Note each line of the listing that contains the string "expt", and copy it.
*** TASK INPUT ***
1. PbRe2O6 (space group P-31m): DFT-HSE06 (remark: doubtful) computed band gap 0.2 eV
2. 1T-ZrS$_{2}$: HSEsol computed band gap 1.6 eV; vs expt.: band gap 1.68 eV (n-type)
3. scandium indium nitride (ScIn$_{2}$N$_{3}$) (space group Imm2): MS2 computed band gap 1.1 eV
4. In$_{3}$GaP$_{3}$Sb (space group R3m), -3% axial strain in the [1$\bar{1}$00] direction: PBE0 computed band gap 1.2 eV
5. ScMn2Si2 (space group I4/mmm): HISS computed band gap 0.0 eV
6. strontium fluoride (SrF$_{2}$) (space group P4$_{2}$/mnm): optB88-vdW computed band gap 6.3 eV
7. SrCd2F6 (space group P-31m): DFT-PBEsol computed band gap 4.0 eV
8. Ca$_{2}$Zn$_{3}$SSe$_{4}$ (space group R3m): DFT-HSE06 computed band gap 2.5 eV
9. HfSnO4 (space group Cmmm), -1.5% biaxial strain in the (100) plane: DFT-HSE06 computed band gap 4.3 eV
10. GaPSSe$_{3}$ (space group P1): DFT-HSE06 computed band gap 2.6 eV
11. Ca2Co2BSi (space group Immm): HISS computed band gap 0.0 eV
12. Mg$_{3}$Cd$_{3}$Se$_{5}$Te (space group P3m1), uniaxial strain ∥ [0001]: -2.4%, transverse dimensions constant: DD-RSH-CAM computed band gap 2.0 eV
13. Ga$_{5}$NP$_{4}$ (space group Imm2): B3LYP computed band gap 1.5 eV
14. Sn3Ge2Si3 (space group P3m1), at 1.5 GPa: HISS computed band gap 0.0 eV
15. corundum-type In$_{2}$O$_{3}$ (space group R$\bar{3}$c), biaxial ε$_{∥}$ = +0.75%, (11$\bar{2}$0) plane: DFT-HSE06 computed band gap 2.7 eV; vs expt.: unstrained In2O3 (corundum (α), R-3c): optical gap 3.7 eV
16. hafnium titanium antimonide (HfTiSb) (space group P4/nmm): HSE12s computed band gap 0.0 eV
17. BaMgOPo (space group P6$_{3}$mc), +3% equibiaxial strain in (0001), other strain components zero: HISS+SOC computed band gap 2.0 eV
18. Sr$_{3}$Se$_{2}$Te (space group P$\bar{3}$m1): N12 computed band gap 1.7 eV
19. HgZn2STe2 (space group I-4m2): r2SCAN+D3(BJ) computed band gap 0.6 eV
20. MgP$_{2}$O$_{6}$ (space group P$\bar{3}$1m), fixed MgAs$_{2}$O$_{6}$ cell: DFT-HSE06 computed band gap 5.9 eV
21. intermetallic Zr$_{2}$CrPt (space group Cmmm): DFT-HSE06 computed band gap 0.0 eV
22. BeZn$_{4}$S$_{4}$Te (space group R3m), -1.2% axial strain in the [11$\bar{2}$0] direction: HISS computed band gap 1.5 eV
23. Au2AgNiIn2 (space group C2), +2% biaxial strain in the (010) plane: r2SCAN+SOC computed band gap 0.0 eV
24. zirconium tin oxide (ZrSn$_{2}$O$_{6}$) (space group P$\bar{3}$1m): DD-RSH-CAM computed band gap 6.3 eV
25. strontium calcium magnesium telluride (SrCaMgTe$_{3}$) (space group C2/c): AK13 computed band gap 3.1 eV
26. tantalum molybdenum nitride (TaMoN) (space group P4/nmm): vdW-DF2 computed band gap 0.0 eV
27. intermetallic ScZrRuFe (space group F$\bar{4}$3m), biaxial ε$_{∥}$ = -2.25%, (001) plane: DFT-HSE06 computed band gap 0.0 eV
28. intermetallic Nb$_{2}$Au (space group P4/nmm): DFT-HSE06 computed band gap 0.0 eV
29. Cu2ZnCl4 (space group P-42m), on the lattice of Cu2ZnBr4: DD-RSH-CAM computed band gap 5.5 eV
30. intermetallic LuMo$_{5}$ (space group P4/mmm), +0.5% axial strain in the [100] direction: HSE12+SOC computed band gap 0.0 eV
31. InAl$_{5}$AsSb$_{5}$ (space group P3m1), at a pressure of 1.5 GPa: rSCAN computed band gap 0.9 eV
32. RbAuSeO$_{2}$ (space group C2/c): DD-RSH-CAM computed band gap 3.4 eV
*** End of TASK INPUT ***
**TASK ANSWER:**
2. 1T-ZrS$_{2}$: HSEsol computed band gap 1.6 eV; vs expt.: band gap 1.68 eV (n-type)
15. corundum-type In$_{2}$O$_{3}$ (space group R$\bar{3}$c), biaxial ε$_{∥}$ = +0.75%, (11$\bar{2}$0) plane: DFT-HSE06 computed band gap 2.7 eV; vs expt.: unstrained In2O3 (corundum (α), R-3c): optical gap 3.7 eV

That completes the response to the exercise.